What is expected: Exactly the lines from the top of the records below through the one containing "(C56) -0.9 GPa" must be set down, with no line added or dropped.

Supplied information:

****************

Sc3ZrCu2 [P4/mmm] | r²SCAN | mean Bader basin volume V_Bader of Sc 12.7 Å³ | mean Bader basin volume V_Bader of Zr 30.9 Å³ | mean Bader basin volume V_Bader of Cu 23.2 Å³
C12H11NO3 [P-1] | r²SCAN+rVV10 | C24 3.9 GPa | C25 5.9 GPa | C26 0.1 GPa | C34 4.1 GPa | C35 -0.7 GPa | C36 1.0 GPa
First-principles data

compound	space group	method	result
triclinic lanthanum tungsten oxide (La₂W₂O₉)	P-1	r²SCAN	elastic constant (C44) 30.8 GPa; elastic constant (C55) 44.1 GPa; elastic constant (C66) 47.0 GPa; elastic constant (C14) 4.1 GPa; elastic constant (C15) -0.4 GPa; elastic constant (C16) -11.5 GPa
monoclinic intermetallic Ba₂Pt₂Ga₃Sn	Cm	r²SCAN	elastic constant (C46) 0.7 GPa
triclinic C₈H₆O₆Pb	P-1	r2SCAN+rVV10	elastic constant (C45) -1.7 GPa; elastic constant (C46) 3.6 GPa; elastic constant (C56) -0.9 GPa
orthorhombic manganese molybdenum nitride (MnMoN₂)	Pbcm	r²SCAN	elastic constant (C11) 501 GPa; elastic constant (C12) 158 GPa; elastic constant (C13) 100 GPa; elastic constant (C22) 504 GPa; elastic constant (C23) 101 GPa; elastic constant (C33) 544 GPa
Ti4SnO10	P-1	r²SCAN	elastic constant (C44) 110 GPa; elastic constant (C55) 131 GPa; elastic constant (C66) 143 GPa; elastic constant (C14) 11.5 GPa; elastic constant (C15) -3.7 GPa; elastic constant (C16) -8.3 GPa
orthorhombic F2 I1 O2 Rb1	Pca2₁	r²SCAN	elastic constant (C44) 11.8 GPa; elastic constant (C55) 7.2 GPa; elastic constant (C66) 10.1 GPa
MgMn2SnO6	R3	r2SCAN+U	elastic constant (C15) -1.1 GPa
orthorhombic cobalt germanide (Co₇Ge)	Pmm2	r²SCAN	elastic constant (C44) 65.1 GPa; elastic constant (C55) 83.0 GPa; elastic constant (C66) 72.2 GPa
monoclinic magnesium vanadium cobalt antimonide (MgV₂Co₃Sb₃)	Cc	r²SCAN	elastic constant (C46) 7.2 GPa
LaNiAu	C2/m	r²SCAN	elastic constant (C46) -2.0 GPa
tetragonal iron aluminum boride (Fe₂AlB₂)	P4/mbm	r²SCAN	elastic constant (C11) 499 GPa; elastic constant (C12) 135 GPa; elastic constant (C13) 148 GPa; elastic constant (C33) 442 GPa; elastic constant (C44) 179 GPa; elastic constant (C66) 176 GPa
monoclinic lanthanum tungsten silicide (La₂W₃Si₄)	P2₁/c	r²SCAN	elastic constant (C11) 249 GPa; elastic constant (C12) 96.3 GPa; elastic constant (C13) 87.1 GPa; elastic constant (C22) 253 GPa; elastic constant (C23) 88.8 GPa; elastic constant (C33) 274 GPa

Mn$_{3}$Al$_{2}$O$_{8}$ (C2/m, No. 12) / HSE06 hybrid DFT / wavenumber of the most intense infrared band calculated with HSE06 639 cm-1 / maximum IR mode intensity calculated with HSE06 2235 km/mol per formula unit / volume-normalised total infrared band strength at the HSE06 level 88.97 km/mol per Å³ / HSE06 intensity of the strongest IR band as a share of the total IR intensity 19 % / HSE06 maximum zone-center phonon frequency without the non-analytical term correction 771 cm-1
double perovskite barium manganese tungstate / HSE06 hybrid DFT (remark: with a line 86% as strong at 298 cm⁻¹) / wavenumber of the most intense infrared band calculated with HSE06 574 cm-1
MgRu$_{2}$O$_{6}$ (P4$_{2}$/mnm, No. 136) / HSE06 hybrid DFT (remark: with a line 100% as strong at 438 cm⁻¹) / wavenumber of the most intense infrared band calculated with HSE06 582 cm-1
triclinic CuWO4 (P-1) / HSE06 hybrid DFT (remark: with a line 91% as strong at 550 cm⁻¹) / wavenumber of the most intense infrared band calculated with HSE06 781 cm-1
NiTeO$_{4}$ (P2$_{1}$/c, No. 14) / HSE06 hybrid DFT (remark: with a line 91% as strong at 686 cm⁻¹) / wavenumber of the most intense infrared band calculated with HSE06 666 cm-1
ZnMnGeO$_{4}$ (Pnma, No. 62) / HSE06 hybrid DFT (remark: with a line 88% as strong at 430 cm⁻¹) / wavenumber of the most intense infrared band calculated with HSE06 331 cm-1
ilmenite-type MnSnO$_{3}$ / HSE06 hybrid DFT (remark: with a line 81% as strong at 304 cm⁻¹) / wavenumber of the most intense infrared band calculated with HSE06 443 cm-1
CuTi$_{2}$O$_{2}$(PO$_{4}$)$_{2}$ (P2$_{1}$/c, No. 14) / HSE06 hybrid DFT (remark: with a line 87% as strong at 1058 cm⁻¹) / wavenumber of the most intense infrared band calculated with HSE06 712 cm-1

****************

Exercise answer:
Sc3ZrCu2 [P4/mmm] | r²SCAN | mean Bader basin volume V_Bader of Sc 12.7 Å³ | mean Bader basin volume V_Bader of Zr 30.9 Å³ | mean Bader basin volume V_Bader of Cu 23.2 Å³
C12H11NO3 [P-1] | r²SCAN+rVV10 | C24 3.9 GPa | C25 5.9 GPa | C26 0.1 GPa | C34 4.1 GPa | C35 -0.7 GPa | C36 1.0 GPa
First-principles data

compound	space group	method	result
triclinic lanthanum tungsten oxide (La₂W₂O₉)	P-1	r²SCAN	elastic constant (C44) 30.8 GPa; elastic constant (C55) 44.1 GPa; elastic constant (C66) 47.0 GPa; elastic constant (C14) 4.1 GPa; elastic constant (C15) -0.4 GPa; elastic constant (C16) -11.5 GPa
monoclinic intermetallic Ba₂Pt₂Ga₃Sn	Cm	r²SCAN	elastic constant (C46) 0.7 GPa
triclinic C₈H₆O₆Pb	P-1	r2SCAN+rVV10	elastic constant (C45) -1.7 GPa; elastic constant (C46) 3.6 GPa; elastic constant (C56) -0.9 GPa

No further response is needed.